▶ ASSIGNMENT: Starting with the line containing "W$_2$MoN$_3$ & P3m1" and going on through the line containing "Mg$_2$CdZnS$_4$ & Pm", return the lines of the data below exactly, and only those.
=== MATERIAL SUPPLIED ===
First-principles data

When C15 LaPt₂ is calculated with r²SCAN, the E_form is -1.16 eV per atom.
When CrS (space group C2/c) is calculated with HSE06+D3 (remark: D3 may have made this false), the E_form is -1.22 eV per atom. Experimentally, it has a formation enthalpy of -155.6 kJ/mol (monoclinic, 298 K).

First-principles data

Sc3Ru2RhGa3 [P-62m] was studied in r²SCAN, where its elastic shear modulus equals 31.4 GPa, its Young's modulus (Y) equals 87.5 GPa, its Poisson's ratio equals 0.39, its crystal density equals 7.25 g cm⁻³, its B equals 131 GPa and its universal elastic anisotropy index equals 1.7.
YNi2Rh3 [P6/mmm] was studied in r²SCAN, where its PDOS(E_F) of yttrium 4d orbitals per eV per atom of Y equals 0.23, its PDOS(E_F) of nickel 3d orbitals per eV per atom of Ni equals 0.88 and its PDOS(E_F) of rhodium 4d orbitals per eV per atom of Rh equals 1.00.
Within r2SCAN+U+rVV10, Cl9 Cs2 K1 Mn3 [R3m, no. 160] is found to have an EFG V_zz (K) of 0.29 ×10²¹ V/m², an asymmetry parameter of the electric field gradient at K of 0.00, a K quadrupolar coupling constant C_Q (absolute value) of 0.416 MHz and a highest K NQR frequency of 0.208 MHz.
In2TeO6 [Pnnm] was studied in HSE, where its computed VBM–CBM gap equals 3.40 eV.
C18H14AuCl2PS [P-1, no. 2] was studied in r2SCAN+rVV10 shifted to the HSE06 gap, where its static refractive index n(0) equals 1.92, its high-frequency dielectric constant equals 3.67, its index of refraction at 589 nm equals 1.99, its zero-frequency electronic birefringence Δn(0) equals 0.205, its optical birefringence at 589 nm equals 0.241 and its Abbe number V_d equals 18.
Within r²SCAN, Ca2 In1 O6 Ru1 [P21/c, no. 14] is found to have a ⟨V_Bader⟩(Ca) of 11.5 Å^3, a ⟨V_Bader⟩(In) of 11.2 Å^3, a ⟨V_Bader⟩(Ru) of 9.7 Å^3 and a ⟨V_Bader⟩(O) of 12.9 Å^3.
Within r2SCAN+U, LiAgNiF4 [Imma] is found to have a conduction-band density-of-states effective mass of 0.62 m0, a conduction band effective density of states N_c at 300 K of 1.2e+19 cm⁻³, a gap to the next-higher conduction band in the same spin channel of 1.13 eV, a hole effective mass of 21 m0, a m*_DOS,h of 21 m0 and a 300 K effective density of valence-band states N_V of 2.4e+21 cm⁻³.
Al12 Mg16 Y1 [R3m, no. 160] was studied in r²SCAN, where its PDOS(E_F) of yttrium 4d orbitals per eV per atom of Y equals 0.68 and its PDOS(E_F) of aluminum 3p orbitals per eV per atom of Al equals 0.25.
Cu6 Fe1 O8 [Fm-3m, no. 225] was studied in HSE, where its magnitude of the largest Fe magnetic moment within atomic spheres equals 4.14 μ_B, its magnitude of the largest Cu magnetic moment within atomic spheres equals 0.69 μ_B and its magnitude of the largest O magnetic moment within atomic spheres equals 0.15 μ_B.
3R-NbSe2 was studied in r2SCAN+rVV10, where its R at λ = 450 nm equals 39 %, its R at λ = 550 nm equals 35 %, its R at λ = 633 nm equals 32 % and its R at λ = 650 nm equals 32 %.
Within r2SCAN+rVV10, AsN [Cm] is found to have an elastic shear modulus of 10.0 GPa, a Young's modulus (Y) of 24.7 GPa, a Poisson's ratio of 0.24, a crystal density of 3.14 g cm⁻³, a B of 8.7 GPa and a universal elastic anisotropy index of 17.
Within r²SCAN, In5 Mg2 Zr1 [I4/mmm, no. 139] is found to have a ⟨V_Bader⟩(Mg) of 9.2 Å^3, a ⟨V_Bader⟩(Zr) of 18.4 Å^3 and a ⟨V_Bader⟩(In) of 29.6 Å^3.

When an unsupported 6-cation-layer HfO2 (110) slab cleaved from the tetragonal P42/nmc phase (reference cell for hkl: 3.6 × 3.6 × 5.2 Å, adsorbate loading per face: 1 NH3 per 26 Å²) is calculated with one-shot HSE06 on r2SCAN+rVV10 orbitals and geometries (remark: not checked against measurements; the film left that phase as it relaxed, and what it became depends on the search; the bare film was held to its symmetry), the energy change from the bare film (per NH3 taken up, negative if favorable) is -2.508 eV.

We ran r2SCAN on r2SCAN+rVV10 geometries on a freestanding Hf0.5Zr0.5O2 membrane with (001) faces and 8 cation layers, derived from the polar oIII polymorph (Pca2_1) (c as the polar axis, Hf layers alternating with Zr layers, 26 Å² surface cell with 2 H2O added to each side and 1 H⁺ removed from the positive side and placed on the negative side) (remark: not checked against measurements; rough, as the bare film leaves this phase) and found that its energy change from the bare film (per cell, taking up H2O, negative if favorable) is -6.290 eV.

We ran LDA on r2SCAN+rVV10 geometries on a freestanding ZrO2 membrane with (011) faces and 8 cation layers, derived from the polar oIII polymorph (Pca2_1) (polar c axis, coverage of 3 HCl per 38 Å² on each face) (remark: not checked against measurements; includes the effect of the field from its faces' net charge; it may have no barrier to the lower form; rough, as the bare film leaves this phase; only metastable) and found that its energy change from the bare film (per HCl taken up, negative if favorable) is -1.349 eV.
Simulation summary

monoclinic Sc2SbSe [C2/m]; PET-MAD-S 1.6 (machine-learned potential); shear modulus (Hill average) 41.49 GPa; Young's modulus (Hill average) 103.4 GPa; Poisson's ratio (Hill average) 0.246; longitudinal speed of sound in a polycrystal 4.831 km/s; transverse speed of sound in a polycrystal 2.805 km/s; elastic Debye temperature 326.4 K
hexagonal W2Ir3Co3 [P-6m2]; PET-OMat-S (machine-learned potential); shear modulus (Hill average) 161.9 GPa; Young's modulus (Hill average) 410.9 GPa; elastic constant C11 533.2 GPa; elastic constant C12 182.7 GPa; elastic constant C13 173.2 GPa; elastic constant C33 548.7 GPa
monoclinic ordered Sb2Se0.5S0.5Te2 [Pm]; rev-vdW-DF2; shear modulus (Hill average) 18.09 GPa; Young's modulus (Hill average) 44.94 GPa; highest zone-centre vibration of the computed cell 216.7 cm⁻¹; energy of mixing from Sb2SeTe2 and Sb2STe2 in the P2/m structure -0.106 meV/atom; Poisson's ratio (Hill average) 0.242
hexagonal Hf4InC2Sb [P-6m2]; PET-OMat-S (machine-learned potential); shear modulus (Hill average) 74.26 GPa; Young's modulus (Hill average) 187.6 GPa; elastic constant C11 227.8 GPa; elastic constant C12 76.56 GPa; elastic constant C13 89.12 GPa; elastic constant C33 221.7 GPa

{"compound": "Co2PtS4", "space_group": "Fd-3m", "method": "r²SCAN", "reflectance (450 nm) [%]": 51, "reflectance (550 nm) [%]": 50, "reflectance (633 nm) [%]": 50, "reflectance (650 nm) [%]": 50}
{"compound": "TaCu2Au3", "space_group": "P4/mmm", "method": "r²SCAN", "reflectance (450 nm) [%]": 50, "reflectance (550 nm) [%]": 60, "reflectance (633 nm) [%]": 70, "reflectance (650 nm) [%]": 71}
{"compound": "EuPt4B", "space_group": "P6/mmm", "method": "r²SCAN", "reflectance (450 nm) [%]": 51, "reflectance (550 nm) [%]": 57, "reflectance (633 nm) [%]": 56, "reflectance (650 nm) [%]": 56}
{"compound": "Ag5ZnAl2", "space_group": "Pbam", "method": "r²SCAN", "reflectance (450 nm) [%]": 69, "reflectance (550 nm) [%]": 70, "reflectance (633 nm) [%]": 71, "reflectance (650 nm) [%]": 70}
{"compound": "Ba2Pd3AgGe4", "space_group": "P-4m2", "method": "r²SCAN", "reflectance (450 nm) [%]": 40, "reflectance (550 nm) [%]": 63, "reflectance (633 nm) [%]": 66, "reflectance (650 nm) [%]": 66}
{"compound": "La2RhIn6Sn2", "space_group": "P4/mmm", "method": "r²SCAN", "reflectance (450 nm) [%]": 61, "reflectance (550 nm) [%]": 63, "reflectance (633 nm) [%]": 64, "reflectance (650 nm) [%]": 65}
{"compound": "Sr6Pd2Cu", "space_group": "C2/m", "method": "r2SCAN+rVV10", "reflectance (450 nm) [%]": 39, "reflectance (550 nm) [%]": 55, "reflectance (633 nm) [%]": 65, "reflectance (650 nm) [%]": 66}
{"compound": "Pt2AsTe", "space_group": "R3m", "method": "r2SCAN+rVV10", "reflectance (450 nm) [%]": 57, "reflectance (550 nm) [%]": 63, "reflectance (633 nm) [%]": 67, "reflectance (650 nm) [%]": 67}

Calculated properties

crystal & space group & experimental value & theory & remark & formation energy from the elements [eV atom⁻¹] \\
\hline
Sr2RuSnO6 & I4/m & - & GGA-PBEsol & - & -2.07 \\
MoCrSb4 & P2/m & - & r²SCAN & doubtful: it includes the strain energy of another functional's geometry & 0.06 \\
In$_3$GaTe$_4$ & P3m1 & - & PBEsol+D3 & doubtful: it includes the strain energy of another functional's geometry & -0.28 \\
W$_2$MoN$_3$ & P3m1 & - & PW91 & doubtful: it includes the strain energy of another functional's geometry & -0.37 \\
CaPd$_2$As$_2$ & I4/mmm & - & r²SCAN & doubtful: it includes the strain energy of another functional's geometry & -0.79 \\
Mg$_2$PbSe$_2$S & Cmc2$_1$ & - & MS2 & doubtful: it includes the strain energy of another functional's geometry & -1.03 \\
TiNbAlC & P63mc & - & optB88-vdW & doubtful: it includes the strain energy of another functional's geometry & -0.72 \\
InGaO$_3$ & R32 & - & GGA-PBEsol & - & -1.77 \\
Ti$_3$Mo$_3$Si$_5$ & Cm & - & PET-OMat-S (machine-learned potential) & doubtful: it relaxed to a cell whose proportions differ from the given one's by over 8% & -0.15 \\
HfSiO4 & I41md & HfSiO4 (hafnon (zircon structure), I41/amd): formation enthalpy = -2050.6 kJ/mol (298 K, drop solution calorimetry) & GGA-PBE & doubtful: it includes the strain energy of another functional's geometry & -2.91 \\
MnCoTe$_2$ & Pmma & - & GGA-PBEsol & - & -0.06 \\
CdSnO$_2$ & P4mm & - & rev-vdW-DF2 & - & -1.12 \\
InGa$_2$Sb$_3$ & C222 & - & PBE+D3 & doubtful: it includes the strain energy of another functional's geometry & -0.14 \\
Sn$_2$BiTaO$_6$ & Pmm2 & - & GGA-PBE & - & -1.67 \\
AlCl2Pd3Ti2 & I-4m2 & - & r2SCAN+rVV10 & doubtful: it includes the strain energy of another functional's geometry & -0.80 \\
NiCu$_7$ & Cmmm & - & MACE-MPA-0 (machine-learned potential) & - & 0.00 \\
Y2CoNi2P5 & Ibam & - & GGA-PBE & - & -0.81 \\
CrAu$_4$Ag & Cmc2$_1$ & - & GGA-PBE & - & 0.13 \\
PbZnS$_2$ & R$\bar{3}$m & - & r²SCAN & doubtful: it includes the strain energy of another functional's geometry & -0.62 \\
Mg$_2$CdZnS$_4$ & Pm & - & MACE-MPA-0 (machine-learned potential) & - & -1.07 \\
WMo$_3$N$_4$ & P$\bar{6}$m2 & - & GGA-PBE & doubtful: it includes the strain energy of another functional's geometry & -0.32 \\
GeZrO$_3$ & Pm$\bar{3}$m & - & GGA-PBEsol & - & -2.12 \\
HfSiC2 & P63mc & - & GGA-PBE & - & -0.07 \\
HfZrO4 & P21/c & - & LDA & doubtful: it includes the strain energy of another functional's geometry & -3.80 \\
NbSiC2 & R3m & - & rev-vdW-DF2 & doubtful: it includes the strain energy of another functional's geometry & 0.11 \\
Cd2BiBr & P3m1 & - & GGA-PBEsol & - & -0.17 \\
Sc2YAlO6 & R3 & - & MACE-MPA-0+D3(BJ) (machine-learned potential) & - & -3.59 \\
Cr2HfCN2 & I4/mmm & - & SevenNet-l3i5 (machine-learned potential) & not the ground state & -0.52 \\
Ca$_2$ZrSnO$_6$ & P4/mmm & - & MACE-MPA-0 (machine-learned potential) & - & -2.73 \\
NbWMoSi$_6$ & I4mm & - & r²SCAN & - & -0.39 \\
Sc$_4$YAlN$_6$ & C2/m & - & GGA-PBE & - & -1.63 \\
AlB3N4 & Imm2 & - & PET-MAD-S 1.6 (machine-learned potential) & doubtful: it includes the strain energy of another functional's geometry & -0.98 \\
===
▶ SOLUTION FOR THIS EXERCISE:
W$_2$MoN$_3$ & P3m1 & - & PW91 & doubtful: it includes the strain energy of another functional's geometry & -0.37 \\
CaPd$_2$As$_2$ & I4/mmm & - & r²SCAN & doubtful: it includes the strain energy of another functional's geometry & -0.79 \\
Mg$_2$PbSe$_2$S & Cmc2$_1$ & - & MS2 & doubtful: it includes the strain energy of another functional's geometry & -1.03 \\
TiNbAlC & P63mc & - & optB88-vdW & doubtful: it includes the strain energy of another functional's geometry & -0.72 \\
InGaO$_3$ & R32 & - & GGA-PBEsol & - & -1.77 \\
Ti$_3$Mo$_3$Si$_5$ & Cm & - & PET-OMat-S (machine-learned potential) & doubtful: it relaxed to a cell whose proportions differ from the given one's by over 8% & -0.15 \\
HfSiO4 & I41md & HfSiO4 (hafnon (zircon structure), I41/amd): formation enthalpy = -2050.6 kJ/mol (298 K, drop solution calorimetry) & GGA-PBE & doubtful: it includes the strain energy of another functional's geometry & -2.91 \\
MnCoTe$_2$ & Pmma & - & GGA-PBEsol & - & -0.06 \\
CdSnO$_2$ & P4mm & - & rev-vdW-DF2 & - & -1.12 \\
InGa$_2$Sb$_3$ & C222 & - & PBE+D3 & doubtful: it includes the strain energy of another functional's geometry & -0.14 \\
Sn$_2$BiTaO$_6$ & Pmm2 & - & GGA-PBE & - & -1.67 \\
AlCl2Pd3Ti2 & I-4m2 & - & r2SCAN+rVV10 & doubtful: it includes the strain energy of another functional's geometry & -0.80 \\
NiCu$_7$ & Cmmm & - & MACE-MPA-0 (machine-learned potential) & - & 0.00 \\
Y2CoNi2P5 & Ibam & - & GGA-PBE & - & -0.81 \\
CrAu$_4$Ag & Cmc2$_1$ & - & GGA-PBE & - & 0.13 \\
PbZnS$_2$ & R$\bar{3}$m & - & r²SCAN & doubtful: it includes the strain energy of another functional's geometry & -0.62 \\
Mg$_2$CdZnS$_4$ & Pm & - & MACE-MPA-0 (machine-learned potential) & - & -1.07 \\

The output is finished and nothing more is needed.